## [Description of the task]
Keep only the lines that hold the string "states", filtering out the rest of the entries below.

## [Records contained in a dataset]
At the r²SCAN+rVV10 with HSE06 band edges level, the In(101)/CaWO<sub>4</sub>(112) (scheelite structure) interface shows an electron Schottky barrier of 1.11 eV.
According to r²SCAN+rVV10, rhombohedral IrF<sub>3</sub>(10-14) covered by orthorhombic ZrO<sub>2</sub>(110) has a W<sub>sep</sub> of 3.40 J/m^2, a shortest distance across the interface of 2.02 Å and an interfacial dipole shift of -2.75 eV.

Calculated properties

The reaction Ru(tmm)(CO)3 → Ru(tmm)(CO)2* + CO (Ru(tmm)(CO)3 = tricarbonyl(trimethylenemethane)ruthenium) at a full inhibitor layer of octylphosphonic acid (bound by OctPO3H2 + OH* → PC8H18O3* + H2O; 0.7 per nm²) on methylated amorphous SiO<sub>2</sub> as a model for SiOCH, with 2.8 Si–CH<sub>3</sub> nm⁻² and 1.4 OH nm⁻² (in-plane cell area 1.45 nm², pressure of the gas 10 Pa) was studied in transition-state theory on HSE06-D3(BJ)//r²SCAN+rVV10 (remark: not checked against measurements; a spectator ligand has slipped on or left its metal; from a constrained structure, not a true saddle; one patch of a glass that a learned potential made; the constraint may raise the top; the slab may have a lower form; the true top may be higher; with estimated vibrations), where its log10(r<sub>net</sub> / s⁻¹) per site at 150 °C, competing reactions neglected equals -22.3, its log10(r<sub>net</sub> / s⁻¹) per site at 250 °C, competing reactions neglected equals -18.2 and its log10(r<sub>net</sub> / s⁻¹) per site at 350 °C, competing reactions neglected equals -15.3.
{"formula": "TeMoO6", "sg": "No. 25", "case": "under an applied pressure of 6 GPa", "xc": "DFT-LDA", "remark": "doubtful", "average DOS within approximately ±0.2 eV of the Fermi level [states/eV per atom]": 0.123}
{"formula": "WNbTe4", "sg": "No. 187", "case": "+1% uniaxial deformation along [1-100]", "xc": "GGA-PBE", "average DOS within approximately ±0.2 eV of the Fermi level [states/eV per atom]": 0.557}
{"formula": "CsV2P2", "sg": "I4/mmm", "xc": "GGA-PBE", "average DOS within approximately ±0.2 eV of the Fermi level [states/eV per atom]": 0.861}
{"formula": "SnCd2S3", "sg": "I4/mmm", "xc": "GGA-PBEsol", "remark": "doubtful", "average DOS within approximately ±0.2 eV of the Fermi level [states/eV per atom]": 0.145}
{"formula": "NiPt2CoSi4", "sg": "No. 6", "xc": "GGA-PBEsol", "average DOS within approximately ±0.2 eV of the Fermi level [states/eV per atom]": 0.265}
{"formula": "WVSi4", "sg": "No. 12", "case": "+2% biaxial strain parallel to (001)", "xc": "GGA-PBE", "average DOS within approximately ±0.2 eV of the Fermi level [states/eV per atom]": 0.343, "E_strained − E_unstrained [meV per atom]": 13.24, "average in-plane stress (tensile positive) [GPa]": 7.764}
{"formula": "VNbTi2N4", "sg": "No. 12", "case": "+0.8% biaxial strain parallel to (100)", "xc": "r²SCAN", "average DOS within approximately ±0.2 eV of the Fermi level [states/eV per atom]": 0.450, "E_strained − E_unstrained [meV per atom]": 1.801, "average in-plane stress (tensile positive) [GPa]": 3.954}
{"formula": "NiCu5", "sg": "No. 187", "xc": "GGA-PBE", "average DOS within approximately ±0.2 eV of the Fermi level [states/eV per atom]": 0.465, "spin polarisation near the Fermi level [%]": -6.50, "maximum site-projected spin moment [μB]": 0.140}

## [Solution to this task]
{"formula": "TeMoO6", "sg": "No. 25", "case": "under an applied pressure of 6 GPa", "xc": "DFT-LDA", "remark": "doubtful", "average DOS within approximately ±0.2 eV of the Fermi level [states/eV per atom]": 0.123}
{"formula": "WNbTe4", "sg": "No. 187", "case": "+1% uniaxial deformation along [1-100]", "xc": "GGA-PBE", "average DOS within approximately ±0.2 eV of the Fermi level [states/eV per atom]": 0.557}
{"formula": "CsV2P2", "sg": "I4/mmm", "xc": "GGA-PBE", "average DOS within approximately ±0.2 eV of the Fermi level [states/eV per atom]": 0.861}
{"formula": "SnCd2S3", "sg": "I4/mmm", "xc": "GGA-PBEsol", "remark": "doubtful", "average DOS within approximately ±0.2 eV of the Fermi level [states/eV per atom]": 0.145}
{"formula": "NiPt2CoSi4", "sg": "No. 6", "xc": "GGA-PBEsol", "average DOS within approximately ±0.2 eV of the Fermi level [states/eV per atom]": 0.265}
{"formula": "WVSi4", "sg": "No. 12", "case": "+2% biaxial strain parallel to (001)", "xc": "GGA-PBE", "average DOS within approximately ±0.2 eV of the Fermi level [states/eV per atom]": 0.343, "E_strained − E_unstrained [meV per atom]": 13.24, "average in-plane stress (tensile positive) [GPa]": 7.764}
{"formula": "VNbTi2N4", "sg": "No. 12", "case": "+0.8% biaxial strain parallel to (100)", "xc": "r²SCAN", "average DOS within approximately ±0.2 eV of the Fermi level [states/eV per atom]": 0.450, "E_strained − E_unstrained [meV per atom]": 1.801, "average in-plane stress (tensile positive) [GPa]": 3.954}
{"formula": "NiCu5", "sg": "No. 187", "xc": "GGA-PBE", "average DOS within approximately ±0.2 eV of the Fermi level [states/eV per atom]": 0.465, "spin polarisation near the Fermi level [%]": -6.50, "maximum site-projected spin moment [μB]": 0.140}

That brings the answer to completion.